## Your assignment
Extract the full set of records, then give each one again exactly.

(Stored items)

DFT results

calcium- and zirconium-codoped wurtzite Al0.75Sc0.25N, with 8.33% and 8.33% of cation sites occupied, respectively (stress-free, one quasi-random Al28Sc12Zr4Ca4N48 cell, single domain) was studied in DFT (PBEsol) (remark: the same calculation in r2SCAN+rVV10 missed its lab check), where its piezoelectric constant d33 equals 40.7 pm/V, its piezoelectric constant d31 equals -14.8 pm/V, its piezoelectric constant d15 equals -3.1 pm/V and its piezoelectric constant d33,f of a clamped film (along c) equals 17.52 pm/V.
Within DFT (LDA), ZrO2:In (Pca2₁, 12.5% cation-site substitution, 3.12% of O sites vacant for charge balance) (stress-free, one quasi-random Zr28In4O62 cell, single domain, axis 1 the long one and 3 along the polarization as counted from fluorite) (remark: not checked against measurements) is found to have a piezoelectric constant d33 of -2.8 pm/V, a piezoelectric constant d31 of -0.3 pm/V, a piezoelectric constant d32 of -2.7 pm/V, a piezoelectric constant d15 of -0.5 pm/V, a piezoelectric constant d24 of 10.1 pm/V and a piezoelectric constant d33,f of a clamped film (along c) of -3.94 pm/V.
Hf0.25Zr0.75O2:Sc (Pca2₁, 6.25% cation-site substitution, 1.56% of O sites vacant for charge balance) (stress-free, one quasi-random Zr23Hf7Sc2O63 cell, single domain, axis 1 the long one and 3 along the polarization as counted from fluorite) was studied in hybrid DFT (HSE06) (remark: not checked against measurements), where its piezoelectric constant d33 equals -1.3 pm/V, its piezoelectric constant d31 equals -3.6 pm/V, its piezoelectric constant d32 equals -2.2 pm/V, its piezoelectric constant d15 equals -3.5 pm/V, its piezoelectric constant d24 equals 7.0 pm/V and its piezoelectric constant d33,f of a clamped film (along c) equals -2.93 pm/V.
Within r2SCAN+rVV10, polar Pca2₁ ZrO2 with cation-site fractions of 3.12% Al and 3.12% Ta (stress-free, one quasi-random Zr30AlTaO64 cell, single domain, axis 1 the long one and 3 along the polarization as counted from fluorite) (remark: not checked against measurements) is found to have a piezoelectric constant d33 of -2.6 pm/V, a piezoelectric constant d31 of -4.1 pm/V, a piezoelectric constant d32 of -3.1 pm/V, a piezoelectric constant d15 of -3.9 pm/V, a piezoelectric constant d24 of 9.5 pm/V and a piezoelectric constant d33,f of a clamped film (along c) of -4.72 pm/V.
lithium- and phosphorus-codoped wurtzite AlN, with 4.17% and 4.17% of cation sites occupied, respectively (stress-free, one quasi-random Al44Li2P2N48 cell, single domain) was studied in DFT (r2SCAN) (remark: the same calculation in r2SCAN+rVV10 missed its lab check), where its piezoelectric constant d33 equals 5.2 pm/V, its piezoelectric constant d31 equals -2.1 pm/V, its piezoelectric constant d15 equals -2.4 pm/V and its piezoelectric constant d33,f of a clamped film (along c) equals 4.04 pm/V.
Within hybrid DFT (HSE06), beryllium- and titanium-codoped wurtzite AlN, with 12.5% and 12.5% of cation sites occupied, respectively (stress-free, one quasi-random Al36Be6Ti6N48 cell, single domain) (remark: the same calculation in r2SCAN+rVV10 missed its lab check) is found to have a piezoelectric constant d33 of 11.0 pm/V, a piezoelectric constant d31 of -3.7 pm/V, a piezoelectric constant d15 of -1.5 pm/V and a piezoelectric constant d33,f of a clamped film (along c) of 7.68 pm/V.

## Result of the exercise
DFT results

calcium- and zirconium-codoped wurtzite Al0.75Sc0.25N, with 8.33% and 8.33% of cation sites occupied, respectively (stress-free, one quasi-random Al28Sc12Zr4Ca4N48 cell, single domain) was studied in DFT (PBEsol) (remark: the same calculation in r2SCAN+rVV10 missed its lab check), where its piezoelectric constant d33 equals 40.7 pm/V, its piezoelectric constant d31 equals -14.8 pm/V, its piezoelectric constant d15 equals -3.1 pm/V and its piezoelectric constant d33,f of a clamped film (along c) equals 17.52 pm/V.
Within DFT (LDA), ZrO2:In (Pca2₁, 12.5% cation-site substitution, 3.12% of O sites vacant for charge balance) (stress-free, one quasi-random Zr28In4O62 cell, single domain, axis 1 the long one and 3 along the polarization as counted from fluorite) (remark: not checked against measurements) is found to have a piezoelectric constant d33 of -2.8 pm/V, a piezoelectric constant d31 of -0.3 pm/V, a piezoelectric constant d32 of -2.7 pm/V, a piezoelectric constant d15 of -0.5 pm/V, a piezoelectric constant d24 of 10.1 pm/V and a piezoelectric constant d33,f of a clamped film (along c) of -3.94 pm/V.
Hf0.25Zr0.75O2:Sc (Pca2₁, 6.25% cation-site substitution, 1.56% of O sites vacant for charge balance) (stress-free, one quasi-random Zr23Hf7Sc2O63 cell, single domain, axis 1 the long one and 3 along the polarization as counted from fluorite) was studied in hybrid DFT (HSE06) (remark: not checked against measurements), where its piezoelectric constant d33 equals -1.3 pm/V, its piezoelectric constant d31 equals -3.6 pm/V, its piezoelectric constant d32 equals -2.2 pm/V, its piezoelectric constant d15 equals -3.5 pm/V, its piezoelectric constant d24 equals 7.0 pm/V and its piezoelectric constant d33,f of a clamped film (along c) equals -2.93 pm/V.
Within r2SCAN+rVV10, polar Pca2₁ ZrO2 with cation-site fractions of 3.12% Al and 3.12% Ta (stress-free, one quasi-random Zr30AlTaO64 cell, single domain, axis 1 the long one and 3 along the polarization as counted from fluorite) (remark: not checked against measurements) is found to have a piezoelectric constant d33 of -2.6 pm/V, a piezoelectric constant d31 of -4.1 pm/V, a piezoelectric constant d32 of -3.1 pm/V, a piezoelectric constant d15 of -3.9 pm/V, a piezoelectric constant d24 of 9.5 pm/V and a piezoelectric constant d33,f of a clamped film (along c) of -4.72 pm/V.
lithium- and phosphorus-codoped wurtzite AlN, with 4.17% and 4.17% of cation sites occupied, respectively (stress-free, one quasi-random Al44Li2P2N48 cell, single domain) was studied in DFT (r2SCAN) (remark: the same calculation in r2SCAN+rVV10 missed its lab check), where its piezoelectric constant d33 equals 5.2 pm/V, its piezoelectric constant d31 equals -2.1 pm/V, its piezoelectric constant d15 equals -2.4 pm/V and its piezoelectric constant d33,f of a clamped film (along c) equals 4.04 pm/V.
Within hybrid DFT (HSE06), beryllium- and titanium-codoped wurtzite AlN, with 12.5% and 12.5% of cation sites occupied, respectively (stress-free, one quasi-random Al36Be6Ti6N48 cell, single domain) (remark: the same calculation in r2SCAN+rVV10 missed its lab check) is found to have a piezoelectric constant d33 of 11.0 pm/V, a piezoelectric constant d31 of -3.7 pm/V, a piezoelectric constant d15 of -1.5 pm/V and a piezoelectric constant d33,f of a clamped film (along c) of 7.68 pm/V.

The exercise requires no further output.